Copy each line of the entries below that contains the string "calculated".

◆ ◆ ◆

First-principles data

Task: estimate the r²SCAN+U+rVV10 result for pyrophanite (MnTiO3) in R-3.
Answer: shear elastic modulus 70 GPa and Young's modulus E 187 GPa

Task: estimate the r²SCAN+U result for double perovskite Sr$_{2}$CrSbO$_{6}$ in I4/m.
Answer: magnetization M 0.0 μ_B/atom

Q: What does r²SCAN+rVV10 give for InGeTe$_{3}$ in P-31m?
A: The shear elastic modulus is 15 GPa and the Young's modulus E is 39 GPa.

Q: What does the study of adsorption in HSE06+D4 (starting from r²SCAN+rVV10's structures) give for the wurtzite magnesium telluride (11-20) surface in P6$_{3}$mc?
A: The HSE06-D4 adsorption energy of CO is -0.51 eV.

Q: What does r2SCAN meta-GGA give for the NiRhP (101) surface in P4/nmm (without spin polarization)?
A: The surface energy γ is 1.8 J m-2.

Q: What does r²SCAN+rVV10 give for Th$_{4}$As$_{3}$Se in Pmmm (remark: 98% if the elements aren't told apart)?
A: The fraction of the Wulff shape covered by the predominant {hkl} family is 64 %.

Q: What does r2SCAN meta-GGA give for KNbN$_{2}$ in Pbca?
A: The E$_{form}$ is -1.0 eV per atom.

Task: estimate the r²SCANh result for Ca7SnGe16O40 in Cm.
Answer: E$_{form}$ -2.2 eV per atom

Task: estimate the r²SCAN+rVV10 result for the (100) surface of LiTeBr4 in Cccm.
Answer: surface energy γ 0.2 J m-2

Task: estimate the r²SCAN, of the electrons alone, at long wavelengths result for palmierite-type barium orthovanadate.
Answer: optical birefringence 0.011 and optical refractive index 1.918

Q: What does DFT-LDA give for the B20 PtAl (110) surface in P2$_{1}$3?
A: The E$_{vac}$ − E$_{F}$ is 4.8 eV.

Task: estimate the HSE06 hybrid DFT result for AuGeAs in C2.
Answer: calculated band gap 0.5 eV

Task: estimate the r²SCAN+rVV10 result for SrBeSbH in P4/nmm.
Answer: ρ$_{calc}$ 4.68 g cm⁻³, energy above the convex hull of competing phases 173 meV per atom and E$_{coh}$ 3.31 eV per atom

Task: estimate the r2SCAN meta-GGA result for PtAg$_{5}$ in P-3m1.
Answer: E$_{form}$ 0.0 eV per atom

Task: estimate the r2SCAN meta-GGA result for B1 tantalum(IV) carbide.
Answer: E$_{form}$ -0.7 eV per atom
In the lab, it shows a formation enthalpy of -144.1 kJ/mol (298 K).

Q: What does r²SCAN+rVV10 give for Ag$_{2}$SeF$_{6}$ in P4$_{2}$/mnm?
A: The ρ$_{calc}$ is 4.82 g cm⁻³, the energy above the convex hull of competing phases is 80 meV per atom and the E$_{coh}$ is 3.06 eV per atom.

Q: What does HSE06, as a correction to r²SCAN+rVV10 give for the Ag$_{2}$HgGeSe$_{3}$S (11-2) surface in Cm (remark: a learned potential puts a cut that couldn't be used 0.07 J/m² lower)?
A: The HSE06 ionization potential is 5.84 eV and the EA (HSE06, most stable surface) is 4.99 eV.

Q: What does r²SCAN+U give for the orthorhombic vanadium(III) orthophosphate (011) surface in Cmcm?
A: The surface energy γ is 1.1 J m-2.

Task: estimate the r2SCAN meta-GGA result for LaAg$_{5}$Cd$_{7}$ in Imm2.
Answer: E$_{form}$ -0.2 eV per atom

Q: What does r2SCAN meta-GGA give for Bi$_{4}$MgO$_{8}$ in P-1?
A: The average volume per atom is 15 Å3/atom.

Q: What does r²SCAN+rVV10 give for Sc$_{2}$Se$_{2}$S in Fddd?
A: The calculated smallest direct band-gap energy E$_{g}$,dir is 1.03 eV.

Q: What does r2SCAN meta-GGA give for Sc11Ga20MoO48 in F222?
A: The average volume per atom is 11 Å3/atom.

Q: What does GW (G0W0@r²SCAN) give for NaSmF$_{4}$ in P1 (remark: 4f levels left out)?
A: The calculated band gap is 11.8 eV.

Task: estimate the r2SCAN meta-GGA result for Cu4Te3Se in Pmm2.
Answer: ρ$_{calc}$ 6.58 g cm⁻³, energy above the convex hull of competing phases 21 meV per atom, E$_{coh}$ 3.21 eV per atom and density of states at the Fermi level 0.58 per eV per atom

Task: estimate the r2SCAN meta-GGA result for K$_{2}$TcN$_{3}$ in Cmcm.
Answer: E$_{form}$ -0.3 eV per atom

Q: What does r²SCAN+rVV10 give for GdSI in Pmmn?
A: The energy barrier for interlayer sliding is 4.31 meV Å⁻².

Task: estimate the HSEsol result for PbMg$_{3}$Zn$_{12}$Te$_{16}$ in I-4m2.
Answer: calculated electronic band gap E$_{g}$ with SOC included 1.03 eV, ρ$_{calc}$ 5.40 g cm⁻³ and energy above the convex hull of competing phases 48 meV per atom

Task: estimate the r²SCAN+rVV10 result for the (31-1) surface of AgMgGaSe3 in Cm.
Answer: surface energy γ 0.5 J m-2

Task: estimate the r²SCAN+rVV10 result for Mn$_{3}$CoSi$_{4}$ in R3.
Answer: shear elastic modulus 108 GPa and Young's modulus E 273 GPa

Q: What does the study of doping limits (r²SCAN, against HSE06's band edges) give for HgBeSe$_{2}$ in I-42d?
A: The n-type doping limit below the conduction band minimum is 0.263 eV and the VBM-referenced Fermi energy at the hole-doping limit is -0.26 eV.

Task: estimate the r²SCAN, for its lowest face result for HfTi$_{2}$N$_{2}$ in Immm.
Answer: surface formation energy per unit area 1.82 J m-2 and work function 3.23 eV

Task: estimate the r²SCAN+rVV10 result for Y5HfN6 in C2/m.
Answer: bulk modulus B$_{0}$ 190 GPa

◆ ◆ ◆

* _PROBLEM SOLUTION_:
Answer: calculated band gap 0.5 eV
A: The calculated smallest direct band-gap energy E$_{g}$,dir is 1.03 eV.
A: The calculated band gap is 11.8 eV.
Answer: calculated electronic band gap E$_{g}$ with SOC included 1.03 eV, ρ$_{calc}$ 5.40 g cm⁻³ and energy above the convex hull of competing phases 48 meV per atom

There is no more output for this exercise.